When the line with "P 7.977 8.096 14.898" is found, repeat it and all lines that follow it exactly, stopping at the end of the listing.

## Records for the task
──────────────────────────────
Relaxed structures from a DFT study of an adlayer of PF3 on Ni-terminated δ-Ni2Si(100) (axes b < a < c)

They can include metastable forms and reference structures, such as a clean host or a free molecule. Learned potentials proposed many of the starting structures, and made any amorphous part.

A slab (F18Ni48P6Si24), relaxed in rev-vdW-DF2 with the first 32 atoms held:
96
Lattice="10.2355 0 0 -0.551 10.2207 0 0 0 22.5" pbc="T T F"
Ni 0.311 1.679 6
Ni 7.85 4.234 6
Ni 5.154 6.789 6
Ni 2.457 9.344 6
Ni 4.737 0.949 6.646
Ni 2.041 3.504 6.646
Ni 9.58 6.059 6.646
Ni 6.883 8.614 6.646
Si 9.008 0.055 6.872
Si 6.311 2.61 6.872
Si 3.615 5.165 6.872
Si 0.918 7.72 6.872
Si 2.542 1.332 7.232
Si -0.155 3.887 7.232
Si 7.384 6.443 7.232
Si 4.687 8.998 7.232
Ni 8.507 2.226 7.459
Ni 5.81 4.782 7.459
Ni 3.114 7.337 7.459
Ni 0.417 9.892 7.459
Ni 6.777 0.401 8.104
Ni 4.081 2.956 8.104
Ni 1.384 5.511 8.104
Ni 8.923 8.067 8.104
Ni 0.762 2.154 8.508
Ni 8.3 4.709 8.508
Ni 5.604 7.264 8.508
Ni 2.907 9.819 8.508
Ni 9.268 0.329 9.154
Ni 6.571 2.884 9.154
Ni 3.874 5.439 9.154
Ni 1.178 7.994 9.154
Si 5.012 1.233 9.296
Si 2.298 3.792 9.306
Si 9.837 6.334 9.328
Si 7.154 8.886 9.306
Si 8.731 2.486 9.732
Si 6.053 5.015 9.739
Si 3.357 7.574 9.788
Si 0.638 10.144 9.789
Ni 2.803 1.613 9.856
Ni 0.063 4.132 9.908
Ni 7.611 6.671 9.919
Ni 4.952 9.268 9.875
Ni 1.776 5.937 10.546
Ni 9.316 8.473 10.551
Ni 7.268 0.93 10.703
Ni 4.578 3.459 10.711
Ni 2.493 9.385 11.039
Ni 0.223 1.712 11.072
Ni 7.777 4.15 11.112
Ni 5.197 6.701 11.089
Ni 4.722 0.932 11.496
Ni 1.99 3.475 11.515
Ni 6.856 8.579 11.514
Ni 9.518 6.001 11.552
Si 2.462 1.284 12.087
Si 0.831 7.631 12.105
Si 4.655 8.943 12.13
Si -0.192 3.878 12.213
Si 3.547 5.067 12.159
Si 7.351 6.411 12.233
Ni 3.083 7.302 12.196
Ni 0.364 9.844 12.194
Si 8.36 10.209 12.189
Si 6.22 2.508 12.271
Ni 8.484 2.22 12.685
Ni 5.775 4.732 12.662
Ni 6.658 0.284 13.032
Ni 3.913 2.783 13.044
Ni 1.386 5.502 12.956
Ni 8.896 8.045 12.966
P 9.125 2.331 14.674
P 6.167 4.855 14.7
F 2.598 0.636 14.915
P 3.272 2.067 14.936
P 1.938 5.874 14.943
P 5.626 9.77 14.942
F 0.039 1.318 15.027
P 9.141 8.301 15.033
F 7.675 5.057 15.116
F 2.559 7.298 15.221
F 6.183 8.325 15.242
F 4.111 9.424 15.2
F 9.807 3.615 15.283
F 0.359 8.65 15.53
F 3.122 5.064 15.607
F 5.533 5.973 15.595
F 2.106 2.788 15.711
F 5.89 3.642 15.664
F 8.416 9.485 15.791
F 8.17 2.057 15.887
F 8.807 7.183 16.087
F 4.205 1.815 16.179
F 0.948 5.816 16.165
F 6.461 0.189 16.348

A slab (F18Ni48P6Si24), relaxed in rev-vdW-DF2 with the first 32 atoms held:
96
Lattice="10.2355 0 0 -0.551 10.2207 0 0 0 22.5" pbc="T T F"
Ni 0.311 1.679 6
Ni 7.85 4.234 6
Ni 5.154 6.789 6
Ni 2.457 9.344 6
Ni 4.737 0.949 6.646
Ni 2.041 3.504 6.646
Ni 9.58 6.059 6.646
Ni 6.883 8.614 6.646
Si 9.008 0.055 6.872
Si 6.311 2.61 6.872
Si 3.615 5.165 6.872
Si 0.918 7.72 6.872
Si 2.542 1.332 7.232
Si -0.155 3.887 7.232
Si 7.384 6.443 7.232
Si 4.687 8.998 7.232
Ni 8.507 2.226 7.459
Ni 5.81 4.782 7.459
Ni 3.114 7.337 7.459
Ni 0.417 9.892 7.459
Ni 6.777 0.401 8.104
Ni 4.081 2.956 8.104
Ni 1.384 5.511 8.104
Ni 8.923 8.067 8.104
Ni 0.762 2.154 8.508
Ni 8.3 4.709 8.508
Ni 5.604 7.264 8.508
Ni 2.907 9.819 8.508
Ni 9.268 0.329 9.154
Ni 6.571 2.884 9.154
Ni 3.874 5.439 9.154
Ni 1.178 7.994 9.154
Si 5.009 1.222 9.313
Si 2.316 3.789 9.305
Si 9.838 6.345 9.299
Si 7.14 8.889 9.323
Si 6.029 5.04 9.738
Si 3.356 7.572 9.736
Si 8.728 2.479 9.788
Si 0.661 10.129 9.789
Ni 2.807 1.602 9.879
Ni 0.107 4.166 9.861
Ni 7.603 6.685 9.902
Ni 4.914 9.227 9.917
Ni 7.173 0.809 10.549
Ni 9.315 8.49 10.542
Ni 4.561 3.484 10.709
Ni 1.886 6.017 10.714
Ni 0.346 1.72 11.039
Ni 7.758 4.266 11.075
Ni 5.071 6.715 11.11
Ni 2.503 9.258 11.087
Ni 4.716 0.904 11.523
Ni 2.021 3.484 11.508
Ni 9.538 6.031 11.507
Ni 6.826 8.552 11.545
Si 2.508 1.274 12.135
Si 9.996 3.847 12.097
Si 8.377 10.183 12.093
Ni 8.458 2.182 12.197
Si 6.215 2.543 12.19
Si 7.354 6.422 12.201
Si 0.855 7.626 12.164
Si 4.67 8.957 12.234
Ni 0.386 9.854 12.194
Si 3.508 5.059 12.295
Ni 5.769 4.774 12.665
Ni 3.088 7.288 12.673
Ni 8.92 8.043 12.947
Ni 6.775 0.378 12.964
Ni 3.958 2.823 13.045
Ni 1.216 5.355 13.047
P 6.279 5.075 14.662
P 3.231 7.654 14.716
F 0.061 3.114 14.887
P 0.723 4.551 14.941
P 7.056 0.8 15.005
P 3.571 2.022 14.962
P 9.315 8.43 14.964
F 4.255 0.613 15.192
F 7.585 4.353 15.155
F 6.631 6.516 15.201
F 2.098 1.548 15.258
F 4.588 8.151 15.337
F 2.292 8.762 15.307
F -0.24 9.82 15.259
F 8.519 1.153 15.465
F 6.385 2.114 15.585
F 5.312 4.698 15.842
F 2.959 6.536 15.794
F 0.097 7.56 15.79
F 9.913 5.167 15.937
F 1.833 4.219 16.01
F 8.191 8.494 16.064
F 6.121 10.084 16.206
F 3.875 2.61 16.386

A slab (F18Ni48P6Si24), relaxed in rev-vdW-DF2 with the first 32 atoms held:
96
Lattice="10.2355 0 0 -0.551 10.2207 0 0 0 22.5" pbc="T T F"
Ni 0.311 1.679 6
Ni 7.85 4.234 6
Ni 5.154 6.789 6
Ni 2.457 9.344 6
Ni 4.737 0.949 6.646
Ni 2.041 3.504 6.646
Ni 9.58 6.059 6.646
Ni 6.883 8.614 6.646
Si 9.008 0.055 6.872
Si 6.311 2.61 6.872
Si 3.615 5.165 6.872
Si 0.918 7.72 6.872
Si 2.542 1.332 7.232
Si -0.155 3.887 7.232
Si 7.384 6.443 7.232
Si 4.687 8.998 7.232
Ni 8.507 2.226 7.459
Ni 5.81 4.782 7.459
Ni 3.114 7.337 7.459
Ni 0.417 9.892 7.459
Ni 6.777 0.401 8.104
Ni 4.081 2.956 8.104
Ni 1.384 5.511 8.104
Ni 8.923 8.067 8.104
Ni 0.762 2.154 8.508
Ni 8.3 4.709 8.508
Ni 5.604 7.264 8.508
Ni 2.907 9.819 8.508
Ni 9.268 0.329 9.154
Ni 6.571 2.884 9.154
Ni 3.874 5.439 9.154
Ni 1.178 7.994 9.154
Si 5.007 1.225 9.306
Si 2.303 3.781 9.3
Si 9.849 6.341 9.307
Si 7.157 8.903 9.326
Si 8.752 2.474 9.735
Si 3.363 7.617 9.718
Si 6.04 5.027 9.793
Si 0.645 10.137 9.754
Ni 2.768 1.563 9.882
Ni 0.092 4.145 9.879
Ni 7.638 6.709 9.889
Ni 4.948 9.266 9.912
Ni 4.47 3.36 10.544
Ni 1.876 6.04 10.595
Ni 7.269 0.907 10.688
Ni 9.394 8.587 10.702
Ni 0.201 1.586 11.106
Ni 7.872 4.164 11.064
Ni 5.07 6.82 11.088
Ni 2.372 9.242 11.123
Ni 4.68 0.883 11.509
Ni 1.975 3.408 11.5
Ni 9.533 5.997 11.507
Ni 6.851 8.565 11.527
Si 10.03 3.79 12.15
Si 3.52 5.06 12.071
Si 2.509 1.269 12.164
Si 6.199 2.505 12.165
Ni 5.76 4.73 12.193
Si 7.327 6.379 12.163
Si 0.825 7.617 12.175
Si 4.589 8.931 12.183
Si 8.348 10.165 12.284
Ni 0.378 9.857 12.64
Ni 8.436 2.199 12.658
Ni 3.068 7.261 12.668
Ni 4.013 2.909 12.939
Ni 1.286 5.386 12.856
Ni 6.648 0.282 13.009
Ni 8.844 7.906 13.033
P 1.168 0.306 14.592
P 8.456 2.788 14.674
P 2.851 6.994 14.731
F 0.821 1.831 14.821
P 5.757 9.743 14.918
P 4.098 3.1 15.018
P 8.683 7.212 15.022
F 6.078 8.195 15.014
F 7.143 3.457 15.221
F 9.46 3.895 15.19
F 2.135 5.623 15.165
F 2.576 0.349 15.288
F 7.626 6.069 15.291
F 4.278 9.642 15.449
F 1.909 7.957 15.549
F 4.755 4.417 15.581
F -0.3 6.473 15.626
F 8.671 1.77 15.849
F 4.007 6.907 15.787
F -0.183 9.95 15.816
F 4.92 2.067 15.885
F 2.808 3.125 15.921
F 8.357 8.085 16.291
F 6.409 10.171 16.282

A slab (F21Ni48P7Si24), relaxed in rev-vdW-DF2 with the first 32 atoms held:
100
Lattice="10.2355 0 0 -0.551 10.2207 0 0 0 22.5" pbc="T T F"
Ni 0.311 1.679 6
Ni 7.85 4.234 6
Ni 5.154 6.789 6
Ni 2.457 9.344 6
Ni 4.737 0.949 6.646
Ni 2.041 3.504 6.646
Ni 9.58 6.059 6.646
Ni 6.883 8.614 6.646
Si 9.008 0.055 6.872
Si 6.311 2.61 6.872
Si 3.615 5.165 6.872
Si 0.918 7.72 6.872
Si 2.542 1.332 7.232
Si -0.155 3.887 7.232
Si 7.384 6.443 7.232
Si 4.687 8.998 7.232
Ni 8.507 2.226 7.459
Ni 5.81 4.782 7.459
Ni 3.114 7.337 7.459
Ni 0.417 9.892 7.459
Ni 6.777 0.401 8.104
Ni 4.081 2.956 8.104
Ni 1.384 5.511 8.104
Ni 8.923 8.067 8.104
Ni 0.762 2.154 8.508
Ni 8.3 4.709 8.508
Ni 5.604 7.264 8.508
Ni 2.907 9.819 8.508
Ni 9.268 0.329 9.154
Ni 6.571 2.884 9.154
Ni 3.874 5.439 9.154
Ni 1.178 7.994 9.154
Si 5.001 1.221 9.296
Si 2.307 3.789 9.309
Si 9.851 6.346 9.294
Si 7.144 8.898 9.305
Si 6.046 5.053 9.746
Si 3.342 7.582 9.74
Si 0.675 10.141 9.73
Si 8.748 2.458 9.788
Ni 2.79 1.597 9.891
Ni 0.096 4.157 9.879
Ni 7.64 6.722 9.869
Ni 4.904 9.228 9.899
Ni 7.171 0.789 10.563
Ni 4.535 3.459 10.62
Ni 1.861 6.032 10.713
Ni 9.419 8.591 10.678
Ni 7.809 4.251 11.041
Ni 0.358 1.595 11.08
Ni 5.071 6.74 11.1
Ni 2.369 9.231 11.128
Ni 4.672 0.864 11.499
Ni 1.981 3.468 11.515
Ni 9.538 6.027 11.489
Ni 6.815 8.574 11.514
Si 6.227 2.508 12.006
Si 7.311 6.387 12.108
Si 2.5 1.235 12.158
Ni 8.474 2.159 12.178
Si 10.018 3.84 12.15
Si 3.501 5.059 12.165
Si 0.837 7.632 12.233
Si 4.641 8.965 12.208
Si 8.358 10.159 12.188
Ni 5.76 4.743 12.541
Ni 3.097 7.277 12.675
Ni 0.375 9.857 12.692
Ni 4.011 2.817 12.941
Ni 6.702 0.407 13.011
Ni 8.821 7.918 12.973
Ni 1.198 5.429 13.062
P 6.459 4.538 14.486
F 7.476 3.345 14.569
P 1.081 0.013 14.743
P 3.378 7.549 14.723
F 6.412 7.991 14.761
F 1.668 2.955 14.854
P 3.247 3.142 14.863
P 7.977 8.096 14.898
P 0.517 5.212 15.111
F 7.439 5.587 15.146
P 6.605 0.701 15.183
F 3.32 4.675 15.233
F 3.707 9.016 15.185
F 2.464 0.495 15.336
F 9.641 4.123 15.334
F 0.171 1.111 15.395
F 8.102 9.609 15.372
F 5.388 1.613 15.562
F 4.487 6.804 15.551
F -0.243 6.46 15.668
F 5.699 4.238 15.836
F 2.22 7.321 15.769
F 0.319 9.1 15.824
F 7.69 1.486 16.014
F 3.421 2.651 16.348
F 5.77 9.845 16.305
F 8.042 7.577 16.385
F 1.267 4.925 16.475

A slab (F21Ni48P7Si24), relaxed in rev-vdW-DF2 with the first 32 atoms held:
100
Lattice="10.2355 0 0 -0.551 10.2207 0 0 0 22.5" pbc="T T F"
Ni 0.311 1.679 6
Ni 7.85 4.234 6
Ni 5.154 6.789 6
Ni 2.457 9.344 6
Ni 4.737 0.949 6.646
Ni 2.041 3.504 6.646
Ni 9.58 6.059 6.646
Ni 6.883 8.614 6.646
Si 9.008 0.055 6.872
Si 6.311 2.61 6.872
Si 3.615 5.165 6.872
Si 0.918 7.72 6.872
Si 2.542 1.332 7.232
Si -0.155 3.887 7.232
Mo 6.792 6.051 6.281
Si 4.551 7.367 6.275
Si 10.244 5.411 8.412
Mo 5.723 0.145 8.484
Si 3.429 1.44 8.514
──────────────────────────────
## Output for this task
P 7.977 8.096 14.898
P 0.517 5.212 15.111
F 7.439 5.587 15.146
P 6.605 0.701 15.183
F 3.32 4.675 15.233
F 3.707 9.016 15.185
F 2.464 0.495 15.336
F 9.641 4.123 15.334
F 0.171 1.111 15.395
F 8.102 9.609 15.372
F 5.388 1.613 15.562
F 4.487 6.804 15.551
F -0.243 6.46 15.668
F 5.699 4.238 15.836
F 2.22 7.321 15.769
F 0.319 9.1 15.824
F 7.69 1.486 16.014
F 3.421 2.651 16.348
F 5.77 9.845 16.305
F 8.042 7.577 16.385
F 1.267 4.925 16.475

A slab (F21Ni48P7Si24), relaxed in rev-vdW-DF2 with the first 32 atoms held:
100
Lattice="10.2355 0 0 -0.551 10.2207 0 0 0 22.5" pbc="T T F"
Ni 0.311 1.679 6
Ni 7.85 4.234 6
Ni 5.154 6.789 6
Ni 2.457 9.344 6
Ni 4.737 0.949 6.646
Ni 2.041 3.504 6.646
Ni 9.58 6.059 6.646
Ni 6.883 8.614 6.646
Si 9.008 0.055 6.872
Si 6.311 2.61 6.872
Si 3.615 5.165 6.872
Si 0.918 7.72 6.872
Si 2.542 1.332 7.232
Si -0.155 3.887 7.232
Mo 6.792 6.051 6.281
Si 4.551 7.367 6.275
Si 10.244 5.411 8.412
Mo 5.723 0.145 8.484
Si 3.429 1.44 8.514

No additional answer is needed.